### [YOUR INSTRUCTIONS]
Reproduce, without any change, the span of lines from the opening of the records below to the line containing "8.80 ×10⁻¹⁶ Ω m²", inclusive.

┌─ GIVEN DATA

DFT results

formula  symmetry  method  result
ZrGeF6  P2/c, monoclinic  r2SCAN+rVV10  bulk modulus 44 GPa
Co30Tm6P19  P-6, hexagonal  r2SCAN  formation energy -0.79 eV/atom
ZnCu2Mg  P4/mmm, tetragonal  r2SCAN  resistivity times mean free path along worst axis 8.80 ×10⁻¹⁶ Ω m²
CdMgBaCl6  P-31c, trigonal  r2SCAN+rVV10  quadrupole coupling size (Mg) 0.346 MHz; highest NQR line (Mg) 0.104 MHz; field gradient Vzz (Cd) 0.68 ×10²¹ V/m²; field gradient's asymmetry (Cd) 0.00; field gradient Vzz (Cl) -6.17 ×10²¹ V/m²; field gradient's asymmetry (Cl) 0.42
LiAlSeS  Cc  r2SCAN  electron density of states mass 0.42 m_e; effective density of conduction states at 300 K 6.9e+18 per cm³; distance to the next conduction band 0.51 eV; hole mass 1.9 m_e; hole density of states mass 4.3 m_e; effective density of valence states at 300 K 2.2e+20 per cm³
GeSeS  P21/c  r2SCAN+rVV10  volume 25.7 Å³/atom
superhydrous phase B (Mg10Si3O18H4)  Pnnm, orthorhombic  r2SCAN  hole mass (along c) 4.8 m_e; hole mass (along b) 5.3 m_e; hole mass (along a) 8.2 m_e
GaRhFeMn  P-4m2, tetragonal  r2SCAN  plasma frequency 2.92 eV; rms Fermi velocity 2.67 ×10⁵ m/s; resistivity times mean free path 21.7 ×10⁻¹⁶ Ω m²; lowest plasma frequency 2.61 eV; highest plasma frequency 3.06 eV; resistivity times mean free path along best axis 18.8 ×10⁻¹⁶ Ω m²
YRbCs2F6  Fm-3m, cubic  r2SCAN  hydrostatic bulk modulus 32.3 GPa
Y4HfIn5  P4/mmm  r2SCAN  formation energy -0.49 eV/atom
Ca2AgGa  Amm2  r2SCAN  mean Bader basin volume (Ca) 16.3 Å³; mean Bader basin volume (Ag) 36.7 Å³; mean Bader basin volume (Ga) 36.3 Å³
Pt3Ni  Pmm2, orthorhombic  r2SCAN  absorption of a small sphere in water (400 to 700 nm) 14 μm²/μm³; absorption of a small sphere in water (700 to 1350 nm) 2.7 μm²/μm³
PtSc4GeO  Cmcm, orthorhombic  r2SCAN  states at Fermi level with spin-orbit coupling 0.35 per eV per atom
W2CuGdO8  P-1, triclinic  r2SCAN  elastic constant (C45) 2.0 GPa; elastic constant (C46) 1.2 GPa; elastic constant (C56) -9.3 GPa
Al2Au4La3  C2/m, monoclinic  r2SCAN  absorption of a small sphere in water (400 to 700 nm) 25 μm²/μm³; absorption of a small sphere in water (700 to 1350 nm) 5.4 μm²/μm³
FeBiO4  I41md, tetragonal  r2SCAN+U  hole mass (in the ab plane) 1.4 m_e; hole mass (along c) 3.4 m_e
AuMnSrP  P4/nmm, tetragonal  r2SCAN  shear modulus 30.6 GPa; Young's modulus 78.1 GPa; Poisson ratio 0.28; density 7.10 g/cm³; hydrostatic bulk modulus 57.4 GPa; universal anisotropy index 0.37
PdBa2Ge6  P-3m1, trigonal  r2SCAN  quadrupole coupling size (Pd) 148 MHz; highest NQR line (Pd) 44.5 MHz; field gradient Vzz (Ge) -8.36 ×10²¹ V/m²; field gradient's asymmetry (Ge) 0.35; quadrupole coupling size (Ge) 39.6 MHz; highest NQR line (Ge) 6.54 MHz
AuGeAs2  I-42d, tetragonal  r2SCAN  nearest neighbours (Ge–As) 2.47 Å; nearest neighbours (Au–As) 2.51 Å
AlTi2VO6  P1  r2SCAN+U shifted to the HSE06 gap  theoretical onset above band gap 0.06 eV; onset of direct absorption at 10 per μm 1.81 eV; direct absorption at 589 nm 16 per μm; efficiency of an ideal solar cell 0.5 μm thick by direct absorption 28.3 %
Ga3Pt12Fe  P4/mmm, tetragonal  r2SCAN  electrons per atom (filled shells, Ga 4p) 2.1; band centre from the Fermi level (filled shells, Ga 4p) -4.99 eV
Sc3InS  Pm-3m  r2SCAN  electrons per atom (filled shells, S 3p) 4.5; band centre from the Fermi level (filled shells, S 3p) -6.07 eV
ScTaAl4  F-43m  r2SCAN  states at the Fermi level 0.10 per eV per atom
Co2Sr2CP2  C2/m, monoclinic  r2SCAN  volume 17.4 Å³/atom
La2Ir2Ga3  C2/m  r2SCAN  bulk modulus 107 GPa
Ti3FePd12  P4/mmm  r2SCAN  log moment slope with log volume 0.14; hydrostatic bulk modulus 193 GPa
Pd4Zr3Hf  Pm, monoclinic  r2SCAN  states at Fermi level with spin-orbit coupling 0.74 per eV per atom
ZnCaSrSbAs  Cmc21, orthorhombic  HSE06  theoretical band gap 0.94 eV
Li3Bi7S12  C2/m  r2SCAN  electrons per atom (filled shells, Bi 6s) 1.9; band centre from the valence band top (filled shells, Bi 6s) -9.94 eV; electrons per atom (filled shells, Bi 6p) 2.2; electrons per atom (filled shells, S 3p) 4.8; band centre from the valence band top (filled shells, S 3p) -2.14 eV
PuSr2KO5  Immm, orthorhombic  r2SCAN+U  sizes of spin moments (with spin-orbit coupling, Pu) 2.57 μB
Cu2LaSb2O4Te2  I4/mmm, tetragonal  r2SCAN+rVV10  wavelength (dip in reflectance) 560 nm; reflectance (dip in reflectance) 23 %
PaLaLi2Te4  P2/m, monoclinic  r2SCAN+rVV10  nearest neighbours (Li–Te) 3.02 Å; nearest neighbours (Pa–Te) 3.13 Å; nearest neighbours (La–Te) 3.20 Å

└─

### [SOLUTION FOR THIS EXERCISE]
DFT results

formula  symmetry  method  result
ZrGeF6  P2/c, monoclinic  r2SCAN+rVV10  bulk modulus 44 GPa
Co30Tm6P19  P-6, hexagonal  r2SCAN  formation energy -0.79 eV/atom
ZnCu2Mg  P4/mmm, tetragonal  r2SCAN  resistivity times mean free path along worst axis 8.80 ×10⁻¹⁶ Ω m²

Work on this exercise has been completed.